### PROBLEM TO WORK ON
Through the end of the data below, output every line exactly, beginning with the line that contains "Sr2Y2MgTi3O12 (P21/c) /".

Collected data entries:
▬▬▬▬▬▬
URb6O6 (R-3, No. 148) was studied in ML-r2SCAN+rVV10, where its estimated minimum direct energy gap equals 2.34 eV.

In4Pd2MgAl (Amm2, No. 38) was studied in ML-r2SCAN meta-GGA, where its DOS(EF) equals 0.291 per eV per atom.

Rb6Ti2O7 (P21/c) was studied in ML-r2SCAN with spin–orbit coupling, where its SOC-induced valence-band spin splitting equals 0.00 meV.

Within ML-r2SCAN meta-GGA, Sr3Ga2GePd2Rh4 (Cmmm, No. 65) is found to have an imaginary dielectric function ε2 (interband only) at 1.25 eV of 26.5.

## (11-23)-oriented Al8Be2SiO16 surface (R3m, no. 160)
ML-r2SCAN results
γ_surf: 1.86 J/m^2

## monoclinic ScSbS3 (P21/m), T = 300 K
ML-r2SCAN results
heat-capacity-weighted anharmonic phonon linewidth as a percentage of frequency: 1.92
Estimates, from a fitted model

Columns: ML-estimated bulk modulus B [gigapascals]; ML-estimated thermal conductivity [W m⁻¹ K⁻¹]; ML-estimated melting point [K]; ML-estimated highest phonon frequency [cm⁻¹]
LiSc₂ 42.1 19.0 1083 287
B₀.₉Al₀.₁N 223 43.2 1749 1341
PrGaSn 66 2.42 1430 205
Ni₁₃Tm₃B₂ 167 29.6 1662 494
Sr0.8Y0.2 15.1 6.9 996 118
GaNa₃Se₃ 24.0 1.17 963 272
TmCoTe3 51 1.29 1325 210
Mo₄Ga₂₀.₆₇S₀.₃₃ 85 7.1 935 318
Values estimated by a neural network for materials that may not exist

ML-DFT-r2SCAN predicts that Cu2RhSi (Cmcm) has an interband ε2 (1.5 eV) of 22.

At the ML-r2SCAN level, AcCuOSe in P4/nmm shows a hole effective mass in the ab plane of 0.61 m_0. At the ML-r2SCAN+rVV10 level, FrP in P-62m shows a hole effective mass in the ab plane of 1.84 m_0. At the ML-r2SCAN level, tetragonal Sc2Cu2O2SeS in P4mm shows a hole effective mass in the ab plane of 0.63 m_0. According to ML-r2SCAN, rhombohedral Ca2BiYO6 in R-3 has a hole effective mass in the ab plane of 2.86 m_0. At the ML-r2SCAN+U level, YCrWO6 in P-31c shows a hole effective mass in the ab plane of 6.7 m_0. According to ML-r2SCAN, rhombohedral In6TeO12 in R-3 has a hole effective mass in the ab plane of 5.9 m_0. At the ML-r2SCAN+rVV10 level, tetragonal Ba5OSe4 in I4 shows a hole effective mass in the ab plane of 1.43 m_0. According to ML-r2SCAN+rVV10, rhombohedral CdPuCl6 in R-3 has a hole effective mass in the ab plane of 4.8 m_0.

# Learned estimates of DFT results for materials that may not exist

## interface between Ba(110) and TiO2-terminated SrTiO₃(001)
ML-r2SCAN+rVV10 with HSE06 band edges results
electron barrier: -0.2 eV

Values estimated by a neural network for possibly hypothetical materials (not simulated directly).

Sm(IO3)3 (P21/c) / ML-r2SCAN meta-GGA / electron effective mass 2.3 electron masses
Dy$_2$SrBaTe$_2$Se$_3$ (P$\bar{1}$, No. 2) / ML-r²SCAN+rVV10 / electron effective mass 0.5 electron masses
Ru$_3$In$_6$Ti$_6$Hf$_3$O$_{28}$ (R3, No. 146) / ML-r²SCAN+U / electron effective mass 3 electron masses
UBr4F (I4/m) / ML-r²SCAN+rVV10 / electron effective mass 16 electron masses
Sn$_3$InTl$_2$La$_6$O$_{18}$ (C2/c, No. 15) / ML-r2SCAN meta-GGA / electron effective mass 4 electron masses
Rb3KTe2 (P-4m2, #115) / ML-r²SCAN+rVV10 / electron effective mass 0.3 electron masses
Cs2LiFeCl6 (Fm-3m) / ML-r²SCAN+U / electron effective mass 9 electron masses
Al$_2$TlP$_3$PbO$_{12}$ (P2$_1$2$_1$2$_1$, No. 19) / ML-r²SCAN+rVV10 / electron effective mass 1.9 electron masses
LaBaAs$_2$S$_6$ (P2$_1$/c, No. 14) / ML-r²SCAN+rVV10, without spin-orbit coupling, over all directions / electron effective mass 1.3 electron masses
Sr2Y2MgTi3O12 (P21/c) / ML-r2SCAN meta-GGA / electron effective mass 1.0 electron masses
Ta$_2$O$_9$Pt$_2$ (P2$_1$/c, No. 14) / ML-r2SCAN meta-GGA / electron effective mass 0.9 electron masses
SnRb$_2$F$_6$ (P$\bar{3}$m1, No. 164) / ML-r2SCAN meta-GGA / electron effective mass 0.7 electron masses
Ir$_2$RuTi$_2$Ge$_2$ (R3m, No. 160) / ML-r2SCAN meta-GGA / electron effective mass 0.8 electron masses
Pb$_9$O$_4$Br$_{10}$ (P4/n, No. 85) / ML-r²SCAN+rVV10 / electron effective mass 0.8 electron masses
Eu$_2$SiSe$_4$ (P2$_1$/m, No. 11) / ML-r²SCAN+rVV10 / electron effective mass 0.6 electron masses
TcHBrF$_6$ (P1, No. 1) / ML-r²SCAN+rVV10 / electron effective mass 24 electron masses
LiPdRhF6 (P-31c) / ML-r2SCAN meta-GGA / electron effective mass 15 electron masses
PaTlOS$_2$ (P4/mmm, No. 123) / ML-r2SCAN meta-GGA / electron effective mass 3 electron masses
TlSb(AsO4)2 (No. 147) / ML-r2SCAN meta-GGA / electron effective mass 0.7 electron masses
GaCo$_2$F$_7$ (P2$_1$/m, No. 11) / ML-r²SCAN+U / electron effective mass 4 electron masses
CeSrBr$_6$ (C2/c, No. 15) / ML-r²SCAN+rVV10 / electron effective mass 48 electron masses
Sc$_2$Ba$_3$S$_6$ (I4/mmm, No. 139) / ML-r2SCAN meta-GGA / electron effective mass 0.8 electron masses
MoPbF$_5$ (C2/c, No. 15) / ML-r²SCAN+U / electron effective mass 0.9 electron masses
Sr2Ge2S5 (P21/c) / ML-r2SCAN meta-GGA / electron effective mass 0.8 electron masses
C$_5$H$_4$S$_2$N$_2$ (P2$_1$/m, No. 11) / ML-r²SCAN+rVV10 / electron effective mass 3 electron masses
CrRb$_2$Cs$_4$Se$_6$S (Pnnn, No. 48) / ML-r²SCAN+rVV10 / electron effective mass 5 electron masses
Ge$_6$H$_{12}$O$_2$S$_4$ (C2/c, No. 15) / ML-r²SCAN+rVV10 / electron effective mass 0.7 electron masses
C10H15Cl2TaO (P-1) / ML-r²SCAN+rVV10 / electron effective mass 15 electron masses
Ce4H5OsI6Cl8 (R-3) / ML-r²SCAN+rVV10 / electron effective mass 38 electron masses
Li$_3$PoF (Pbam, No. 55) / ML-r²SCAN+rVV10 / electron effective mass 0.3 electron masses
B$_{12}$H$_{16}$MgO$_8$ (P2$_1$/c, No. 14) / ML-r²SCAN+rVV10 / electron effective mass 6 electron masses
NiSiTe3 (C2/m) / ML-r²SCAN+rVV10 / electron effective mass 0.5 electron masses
▬▬▬▬▬▬
### RESPONSE BELOW
Sr2Y2MgTi3O12 (P21/c) / ML-r2SCAN meta-GGA / electron effective mass 1.0 electron masses
Ta$_2$O$_9$Pt$_2$ (P2$_1$/c, No. 14) / ML-r2SCAN meta-GGA / electron effective mass 0.9 electron masses
SnRb$_2$F$_6$ (P$\bar{3}$m1, No. 164) / ML-r2SCAN meta-GGA / electron effective mass 0.7 electron masses
Ir$_2$RuTi$_2$Ge$_2$ (R3m, No. 160) / ML-r2SCAN meta-GGA / electron effective mass 0.8 electron masses
Pb$_9$O$_4$Br$_{10}$ (P4/n, No. 85) / ML-r²SCAN+rVV10 / electron effective mass 0.8 electron masses
Eu$_2$SiSe$_4$ (P2$_1$/m, No. 11) / ML-r²SCAN+rVV10 / electron effective mass 0.6 electron masses
TcHBrF$_6$ (P1, No. 1) / ML-r²SCAN+rVV10 / electron effective mass 24 electron masses
LiPdRhF6 (P-31c) / ML-r2SCAN meta-GGA / electron effective mass 15 electron masses
PaTlOS$_2$ (P4/mmm, No. 123) / ML-r2SCAN meta-GGA / electron effective mass 3 electron masses
TlSb(AsO4)2 (No. 147) / ML-r2SCAN meta-GGA / electron effective mass 0.7 electron masses
GaCo$_2$F$_7$ (P2$_1$/m, No. 11) / ML-r²SCAN+U / electron effective mass 4 electron masses
CeSrBr$_6$ (C2/c, No. 15) / ML-r²SCAN+rVV10 / electron effective mass 48 electron masses
Sc$_2$Ba$_3$S$_6$ (I4/mmm, No. 139) / ML-r2SCAN meta-GGA / electron effective mass 0.8 electron masses
MoPbF$_5$ (C2/c, No. 15) / ML-r²SCAN+U / electron effective mass 0.9 electron masses
Sr2Ge2S5 (P21/c) / ML-r2SCAN meta-GGA / electron effective mass 0.8 electron masses
C$_5$H$_4$S$_2$N$_2$ (P2$_1$/m, No. 11) / ML-r²SCAN+rVV10 / electron effective mass 3 electron masses
CrRb$_2$Cs$_4$Se$_6$S (Pnnn, No. 48) / ML-r²SCAN+rVV10 / electron effective mass 5 electron masses
Ge$_6$H$_{12}$O$_2$S$_4$ (C2/c, No. 15) / ML-r²SCAN+rVV10 / electron effective mass 0.7 electron masses
C10H15Cl2TaO (P-1) / ML-r²SCAN+rVV10 / electron effective mass 15 electron masses
Ce4H5OsI6Cl8 (R-3) / ML-r²SCAN+rVV10 / electron effective mass 38 electron masses
Li$_3$PoF (Pbam, No. 55) / ML-r²SCAN+rVV10 / electron effective mass 0.3 electron masses
B$_{12}$H$_{16}$MgO$_8$ (P2$_1$/c, No. 14) / ML-r²SCAN+rVV10 / electron effective mass 6 electron masses
NiSiTe3 (C2/m) / ML-r²SCAN+rVV10 / electron effective mass 0.5 electron masses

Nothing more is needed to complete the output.